Copy every record exactly.

(Saved entries)

----------

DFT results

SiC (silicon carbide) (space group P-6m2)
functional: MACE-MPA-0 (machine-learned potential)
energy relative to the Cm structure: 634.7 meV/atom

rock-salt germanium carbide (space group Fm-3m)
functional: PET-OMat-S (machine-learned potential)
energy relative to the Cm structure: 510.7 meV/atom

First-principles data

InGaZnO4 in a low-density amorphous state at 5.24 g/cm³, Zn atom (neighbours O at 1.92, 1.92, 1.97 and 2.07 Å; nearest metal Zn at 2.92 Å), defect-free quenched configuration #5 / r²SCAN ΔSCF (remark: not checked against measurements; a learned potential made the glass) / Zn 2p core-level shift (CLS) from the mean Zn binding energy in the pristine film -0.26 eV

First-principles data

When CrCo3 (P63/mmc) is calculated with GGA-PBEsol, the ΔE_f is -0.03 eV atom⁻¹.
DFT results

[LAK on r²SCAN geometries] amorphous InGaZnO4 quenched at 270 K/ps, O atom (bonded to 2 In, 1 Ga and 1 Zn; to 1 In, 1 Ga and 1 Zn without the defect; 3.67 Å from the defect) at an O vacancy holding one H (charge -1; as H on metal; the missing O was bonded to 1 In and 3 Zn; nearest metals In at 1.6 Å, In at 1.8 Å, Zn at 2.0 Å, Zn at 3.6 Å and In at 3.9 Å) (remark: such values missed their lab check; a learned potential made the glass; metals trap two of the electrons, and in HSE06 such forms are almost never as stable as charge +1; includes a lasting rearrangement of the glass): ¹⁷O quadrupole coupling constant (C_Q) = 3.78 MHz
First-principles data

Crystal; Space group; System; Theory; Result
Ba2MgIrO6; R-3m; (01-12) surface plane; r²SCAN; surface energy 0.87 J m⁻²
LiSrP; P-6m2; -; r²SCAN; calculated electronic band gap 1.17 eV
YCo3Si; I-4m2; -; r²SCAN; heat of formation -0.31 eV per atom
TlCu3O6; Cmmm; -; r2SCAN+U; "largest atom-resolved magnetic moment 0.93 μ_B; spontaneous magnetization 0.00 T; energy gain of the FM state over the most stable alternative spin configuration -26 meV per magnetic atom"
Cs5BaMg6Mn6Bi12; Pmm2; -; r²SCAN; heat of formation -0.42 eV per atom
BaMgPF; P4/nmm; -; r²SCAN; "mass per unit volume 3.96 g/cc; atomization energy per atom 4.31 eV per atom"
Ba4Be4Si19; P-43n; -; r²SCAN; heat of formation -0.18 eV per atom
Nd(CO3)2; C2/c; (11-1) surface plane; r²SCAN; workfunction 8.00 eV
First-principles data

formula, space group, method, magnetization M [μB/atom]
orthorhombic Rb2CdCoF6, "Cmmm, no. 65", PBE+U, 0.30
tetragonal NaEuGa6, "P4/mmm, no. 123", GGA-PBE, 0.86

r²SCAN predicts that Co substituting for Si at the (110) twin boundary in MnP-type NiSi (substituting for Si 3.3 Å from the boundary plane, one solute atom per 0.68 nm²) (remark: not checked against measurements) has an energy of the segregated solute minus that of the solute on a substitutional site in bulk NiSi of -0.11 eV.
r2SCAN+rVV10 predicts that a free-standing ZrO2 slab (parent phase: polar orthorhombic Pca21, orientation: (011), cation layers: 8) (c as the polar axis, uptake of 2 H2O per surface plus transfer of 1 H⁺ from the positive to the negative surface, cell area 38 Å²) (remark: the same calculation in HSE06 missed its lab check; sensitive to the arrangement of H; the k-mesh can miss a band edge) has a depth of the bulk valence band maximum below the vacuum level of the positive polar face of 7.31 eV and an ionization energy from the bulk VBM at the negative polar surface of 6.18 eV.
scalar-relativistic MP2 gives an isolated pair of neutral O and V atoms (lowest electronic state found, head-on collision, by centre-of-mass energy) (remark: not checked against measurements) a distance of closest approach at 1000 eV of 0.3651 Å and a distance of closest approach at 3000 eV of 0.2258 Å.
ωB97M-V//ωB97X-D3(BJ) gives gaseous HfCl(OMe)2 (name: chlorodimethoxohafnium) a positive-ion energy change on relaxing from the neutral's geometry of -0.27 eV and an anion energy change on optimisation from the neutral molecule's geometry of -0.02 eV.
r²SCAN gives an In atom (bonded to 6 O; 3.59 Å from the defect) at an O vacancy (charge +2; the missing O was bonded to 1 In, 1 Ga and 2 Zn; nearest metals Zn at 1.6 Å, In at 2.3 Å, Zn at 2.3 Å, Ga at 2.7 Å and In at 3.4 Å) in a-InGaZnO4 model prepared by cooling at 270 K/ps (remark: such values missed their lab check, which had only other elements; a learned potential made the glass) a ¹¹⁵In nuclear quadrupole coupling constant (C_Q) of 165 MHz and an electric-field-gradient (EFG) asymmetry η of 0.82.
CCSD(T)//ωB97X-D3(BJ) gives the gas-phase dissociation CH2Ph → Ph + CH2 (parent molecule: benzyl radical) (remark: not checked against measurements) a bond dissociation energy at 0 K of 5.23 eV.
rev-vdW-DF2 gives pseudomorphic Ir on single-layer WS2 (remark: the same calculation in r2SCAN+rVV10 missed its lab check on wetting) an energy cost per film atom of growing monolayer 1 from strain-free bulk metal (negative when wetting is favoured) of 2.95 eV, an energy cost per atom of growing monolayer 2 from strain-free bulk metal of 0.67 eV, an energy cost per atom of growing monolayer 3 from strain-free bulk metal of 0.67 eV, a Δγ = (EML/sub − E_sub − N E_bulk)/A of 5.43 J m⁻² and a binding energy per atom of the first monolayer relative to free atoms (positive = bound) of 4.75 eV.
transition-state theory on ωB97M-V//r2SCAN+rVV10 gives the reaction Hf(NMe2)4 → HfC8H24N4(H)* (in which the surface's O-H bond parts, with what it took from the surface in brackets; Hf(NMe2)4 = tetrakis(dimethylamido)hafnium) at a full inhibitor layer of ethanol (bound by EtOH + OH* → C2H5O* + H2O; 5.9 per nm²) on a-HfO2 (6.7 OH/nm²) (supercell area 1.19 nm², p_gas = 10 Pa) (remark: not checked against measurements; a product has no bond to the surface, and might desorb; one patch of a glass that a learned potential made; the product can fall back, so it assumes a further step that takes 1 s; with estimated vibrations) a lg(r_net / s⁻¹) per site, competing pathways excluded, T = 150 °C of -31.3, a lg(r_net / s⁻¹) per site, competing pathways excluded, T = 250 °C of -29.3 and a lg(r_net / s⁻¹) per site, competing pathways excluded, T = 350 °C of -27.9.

----------

● **REPLY**
DFT results

SiC (silicon carbide) (space group P-6m2)
functional: MACE-MPA-0 (machine-learned potential)
energy relative to the Cm structure: 634.7 meV/atom

rock-salt germanium carbide (space group Fm-3m)
functional: PET-OMat-S (machine-learned potential)
energy relative to the Cm structure: 510.7 meV/atom

First-principles data

InGaZnO4 in a low-density amorphous state at 5.24 g/cm³, Zn atom (neighbours O at 1.92, 1.92, 1.97 and 2.07 Å; nearest metal Zn at 2.92 Å), defect-free quenched configuration #5 / r²SCAN ΔSCF (remark: not checked against measurements; a learned potential made the glass) / Zn 2p core-level shift (CLS) from the mean Zn binding energy in the pristine film -0.26 eV

First-principles data

When CrCo3 (P63/mmc) is calculated with GGA-PBEsol, the ΔE_f is -0.03 eV atom⁻¹.
DFT results

[LAK on r²SCAN geometries] amorphous InGaZnO4 quenched at 270 K/ps, O atom (bonded to 2 In, 1 Ga and 1 Zn; to 1 In, 1 Ga and 1 Zn without the defect; 3.67 Å from the defect) at an O vacancy holding one H (charge -1; as H on metal; the missing O was bonded to 1 In and 3 Zn; nearest metals In at 1.6 Å, In at 1.8 Å, Zn at 2.0 Å, Zn at 3.6 Å and In at 3.9 Å) (remark: such values missed their lab check; a learned potential made the glass; metals trap two of the electrons, and in HSE06 such forms are almost never as stable as charge +1; includes a lasting rearrangement of the glass): ¹⁷O quadrupole coupling constant (C_Q) = 3.78 MHz
First-principles data

Crystal; Space group; System; Theory; Result
Ba2MgIrO6; R-3m; (01-12) surface plane; r²SCAN; surface energy 0.87 J m⁻²
LiSrP; P-6m2; -; r²SCAN; calculated electronic band gap 1.17 eV
YCo3Si; I-4m2; -; r²SCAN; heat of formation -0.31 eV per atom
TlCu3O6; Cmmm; -; r2SCAN+U; "largest atom-resolved magnetic moment 0.93 μ_B; spontaneous magnetization 0.00 T; energy gain of the FM state over the most stable alternative spin configuration -26 meV per magnetic atom"
Cs5BaMg6Mn6Bi12; Pmm2; -; r²SCAN; heat of formation -0.42 eV per atom
BaMgPF; P4/nmm; -; r²SCAN; "mass per unit volume 3.96 g/cc; atomization energy per atom 4.31 eV per atom"
Ba4Be4Si19; P-43n; -; r²SCAN; heat of formation -0.18 eV per atom
Nd(CO3)2; C2/c; (11-1) surface plane; r²SCAN; workfunction 8.00 eV
First-principles data

formula, space group, method, magnetization M [μB/atom]
orthorhombic Rb2CdCoF6, "Cmmm, no. 65", PBE+U, 0.30
tetragonal NaEuGa6, "P4/mmm, no. 123", GGA-PBE, 0.86

r²SCAN predicts that Co substituting for Si at the (110) twin boundary in MnP-type NiSi (substituting for Si 3.3 Å from the boundary plane, one solute atom per 0.68 nm²) (remark: not checked against measurements) has an energy of the segregated solute minus that of the solute on a substitutional site in bulk NiSi of -0.11 eV.
r2SCAN+rVV10 predicts that a free-standing ZrO2 slab (parent phase: polar orthorhombic Pca21, orientation: (011), cation layers: 8) (c as the polar axis, uptake of 2 H2O per surface plus transfer of 1 H⁺ from the positive to the negative surface, cell area 38 Å²) (remark: the same calculation in HSE06 missed its lab check; sensitive to the arrangement of H; the k-mesh can miss a band edge) has a depth of the bulk valence band maximum below the vacuum level of the positive polar face of 7.31 eV and an ionization energy from the bulk VBM at the negative polar surface of 6.18 eV.
scalar-relativistic MP2 gives an isolated pair of neutral O and V atoms (lowest electronic state found, head-on collision, by centre-of-mass energy) (remark: not checked against measurements) a distance of closest approach at 1000 eV of 0.3651 Å and a distance of closest approach at 3000 eV of 0.2258 Å.
ωB97M-V//ωB97X-D3(BJ) gives gaseous HfCl(OMe)2 (name: chlorodimethoxohafnium) a positive-ion energy change on relaxing from the neutral's geometry of -0.27 eV and an anion energy change on optimisation from the neutral molecule's geometry of -0.02 eV.
r²SCAN gives an In atom (bonded to 6 O; 3.59 Å from the defect) at an O vacancy (charge +2; the missing O was bonded to 1 In, 1 Ga and 2 Zn; nearest metals Zn at 1.6 Å, In at 2.3 Å, Zn at 2.3 Å, Ga at 2.7 Å and In at 3.4 Å) in a-InGaZnO4 model prepared by cooling at 270 K/ps (remark: such values missed their lab check, which had only other elements; a learned potential made the glass) a ¹¹⁵In nuclear quadrupole coupling constant (C_Q) of 165 MHz and an electric-field-gradient (EFG) asymmetry η of 0.82.
CCSD(T)//ωB97X-D3(BJ) gives the gas-phase dissociation CH2Ph → Ph + CH2 (parent molecule: benzyl radical) (remark: not checked against measurements) a bond dissociation energy at 0 K of 5.23 eV.
rev-vdW-DF2 gives pseudomorphic Ir on single-layer WS2 (remark: the same calculation in r2SCAN+rVV10 missed its lab check on wetting) an energy cost per film atom of growing monolayer 1 from strain-free bulk metal (negative when wetting is favoured) of 2.95 eV, an energy cost per atom of growing monolayer 2 from strain-free bulk metal of 0.67 eV, an energy cost per atom of growing monolayer 3 from strain-free bulk metal of 0.67 eV, a Δγ = (EML/sub − E_sub − N E_bulk)/A of 5.43 J m⁻² and a binding energy per atom of the first monolayer relative to free atoms (positive = bound) of 4.75 eV.
transition-state theory on ωB97M-V//r2SCAN+rVV10 gives the reaction Hf(NMe2)4 → HfC8H24N4(H)* (in which the surface's O-H bond parts, with what it took from the surface in brackets; Hf(NMe2)4 = tetrakis(dimethylamido)hafnium) at a full inhibitor layer of ethanol (bound by EtOH + OH* → C2H5O* + H2O; 5.9 per nm²) on a-HfO2 (6.7 OH/nm²) (supercell area 1.19 nm², p_gas = 10 Pa) (remark: not checked against measurements; a product has no bond to the surface, and might desorb; one patch of a glass that a learned potential made; the product can fall back, so it assumes a further step that takes 1 s; with estimated vibrations) a lg(r_net / s⁻¹) per site, competing pathways excluded, T = 150 °C of -31.3, a lg(r_net / s⁻¹) per site, competing pathways excluded, T = 250 °C of -29.3 and a lg(r_net / s⁻¹) per site, competing pathways excluded, T = 350 °C of -27.9.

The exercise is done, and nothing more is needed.